> TASK
Output the data once more, exactly as given.

=== WORKING DATA ===

{"compound": "RbLi2TeF", "space_group": "#123", "method": "PBEsol", "harmonic mean of the directional hole effective masses [m0]": 0.478, "single-crystal elastic constant C11 [GPa]": 38.74, "single-crystal elastic constant C12 [GPa]": 41.33, "single-crystal elastic constant C13 [GPa]": 4.63, "single-crystal elastic constant C33 [GPa]": 82.79}
{"compound": "ScZrIr2", "space_group": "Cmmm", "method": "mBEEF", "D(E) averaged from about 0.2 eV below to about 0.2 eV above E_F [states/eV per atom]": 0.510, "avg. Fermi velocity v_F [10⁵ m/s]": 5.205}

TiW$_{3}$ (space group No. 225), calcium dissolved at low concentration
functional: r²SCAN
enthalpy of solution of Ca: 3.59 eV
Ca dissolution enthalpy under solute-saturated conditions: 3.59 eV
Ca-induced volume change per dopant atom: 7.8 Å3

YZrN$_{2}$ (space group No. 166), calcium dissolved at low concentration
functional: r²SCAN
enthalpy of solution of Ca: -1.88 eV
Ca dissolution enthalpy under solute-saturated conditions: -0.11 eV
Ca-induced volume change per dopant atom: -0.2 Å3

We ran rev-vdW-DF2 on L12 PtCu3 and found that its density of states within about 0.4 eV of the Fermi energy is 0.493 states/eV per atom.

Simulation summary

At the r²SCAN level, Cr on Hf's site in monoclinic HfO2 (space group P21/c) (in its lowest form at each charge) (remark: not checked against measurements) shows an Ω_rel for q = -1 with EF at the valence-band maximum of -1.4 Å3 and a charge-state -1 relaxation volume, Fermi level pinned to the conduction band edge of -2.3 Å3.
According to HSE, a pair made of substitutional C and F at an interstitial site in c-Si (in its lowest form at each charge) has an Ω_rel for q = +1 with EF at the valence-band maximum of -12.3 Å3, a charge-state +1 relaxation volume, Fermi level pinned to the conduction band edge of -15.1 Å3, a minimum dE_f/dε over defect orientations for biaxial tensile strain in the (001) plane, q = +1, EF at the VBM of 76 meV/%, a largest (most positive) strain derivative of the formation energy among defect orientations, (001) biaxial tension, charge state +1, Fermi level at the valence band maximum of 103 meV/%, a dE_f/dε for uniaxial stress ∥ [110] (ε > 0 in tension, q = +1, EF = E_VBM, min. over orientations) of -10 meV/% and an upper limit over orientations of the formation energy vs. tensile strain slope, uniaxial stress along [110], charge +1, Fermi energy at the valence band edge of 90 meV/%.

Calculated properties

At the LDA level, monoclinic ordered In0.75Al0.25As (space group Cc, No. 9) shows an E_rel (reference: Cm ordering, 42% unlike pairs) of 0.097 meV atom⁻¹. According to HSE06, SnSi3Ge4 (space group Cc) (remark: doubtful: it includes the strain energy of another functional's geometry) has an E_rel (reference: Cm ordering, 42% unlike pairs) of -5.326 meV atom⁻¹. At the GFN1-xTB (tight binding) level, monoclinic ordered Al0.25Ga0.75N (space group Cc, No. 9) shows an E_rel (reference: Cm ordering, 42% unlike pairs) of 0.322 meV atom⁻¹.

Computed values

Within RPBE, YNi4In(1 0 0) surface in F-43m (remark: on (100), next to Ni and Y) is found to have a DFT-RPBE energy of side-by-side NH3 dissociation products of -0.92 eV. Within RPBE, La22YThOTe46(0 0 1) surface in P1 (remark: on the OTe11 side of (001), N next to La, H to O) is found to have a DFT-RPBE energy of side-by-side NH3 dissociation products of 0.42 eV.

===

> WORKED SOLUTION
{"compound": "RbLi2TeF", "space_group": "#123", "method": "PBEsol", "harmonic mean of the directional hole effective masses [m0]": 0.478, "single-crystal elastic constant C11 [GPa]": 38.74, "single-crystal elastic constant C12 [GPa]": 41.33, "single-crystal elastic constant C13 [GPa]": 4.63, "single-crystal elastic constant C33 [GPa]": 82.79}
{"compound": "ScZrIr2", "space_group": "Cmmm", "method": "mBEEF", "D(E) averaged from about 0.2 eV below to about 0.2 eV above E_F [states/eV per atom]": 0.510, "avg. Fermi velocity v_F [10⁵ m/s]": 5.205}

TiW$_{3}$ (space group No. 225), calcium dissolved at low concentration
functional: r²SCAN
enthalpy of solution of Ca: 3.59 eV
Ca dissolution enthalpy under solute-saturated conditions: 3.59 eV
Ca-induced volume change per dopant atom: 7.8 Å3

YZrN$_{2}$ (space group No. 166), calcium dissolved at low concentration
functional: r²SCAN
enthalpy of solution of Ca: -1.88 eV
Ca dissolution enthalpy under solute-saturated conditions: -0.11 eV
Ca-induced volume change per dopant atom: -0.2 Å3

We ran rev-vdW-DF2 on L12 PtCu3 and found that its density of states within about 0.4 eV of the Fermi energy is 0.493 states/eV per atom.

Simulation summary

At the r²SCAN level, Cr on Hf's site in monoclinic HfO2 (space group P21/c) (in its lowest form at each charge) (remark: not checked against measurements) shows an Ω_rel for q = -1 with EF at the valence-band maximum of -1.4 Å3 and a charge-state -1 relaxation volume, Fermi level pinned to the conduction band edge of -2.3 Å3.
According to HSE, a pair made of substitutional C and F at an interstitial site in c-Si (in its lowest form at each charge) has an Ω_rel for q = +1 with EF at the valence-band maximum of -12.3 Å3, a charge-state +1 relaxation volume, Fermi level pinned to the conduction band edge of -15.1 Å3, a minimum dE_f/dε over defect orientations for biaxial tensile strain in the (001) plane, q = +1, EF at the VBM of 76 meV/%, a largest (most positive) strain derivative of the formation energy among defect orientations, (001) biaxial tension, charge state +1, Fermi level at the valence band maximum of 103 meV/%, a dE_f/dε for uniaxial stress ∥ [110] (ε > 0 in tension, q = +1, EF = E_VBM, min. over orientations) of -10 meV/% and an upper limit over orientations of the formation energy vs. tensile strain slope, uniaxial stress along [110], charge +1, Fermi energy at the valence band edge of 90 meV/%.

Calculated properties

At the LDA level, monoclinic ordered In0.75Al0.25As (space group Cc, No. 9) shows an E_rel (reference: Cm ordering, 42% unlike pairs) of 0.097 meV atom⁻¹. According to HSE06, SnSi3Ge4 (space group Cc) (remark: doubtful: it includes the strain energy of another functional's geometry) has an E_rel (reference: Cm ordering, 42% unlike pairs) of -5.326 meV atom⁻¹. At the GFN1-xTB (tight binding) level, monoclinic ordered Al0.25Ga0.75N (space group Cc, No. 9) shows an E_rel (reference: Cm ordering, 42% unlike pairs) of 0.322 meV atom⁻¹.

Computed values

Within RPBE, YNi4In(1 0 0) surface in F-43m (remark: on (100), next to Ni and Y) is found to have a DFT-RPBE energy of side-by-side NH3 dissociation products of -0.92 eV. Within RPBE, La22YThOTe46(0 0 1) surface in P1 (remark: on the OTe11 side of (001), N next to La, H to O) is found to have a DFT-RPBE energy of side-by-side NH3 dissociation products of 0.42 eV.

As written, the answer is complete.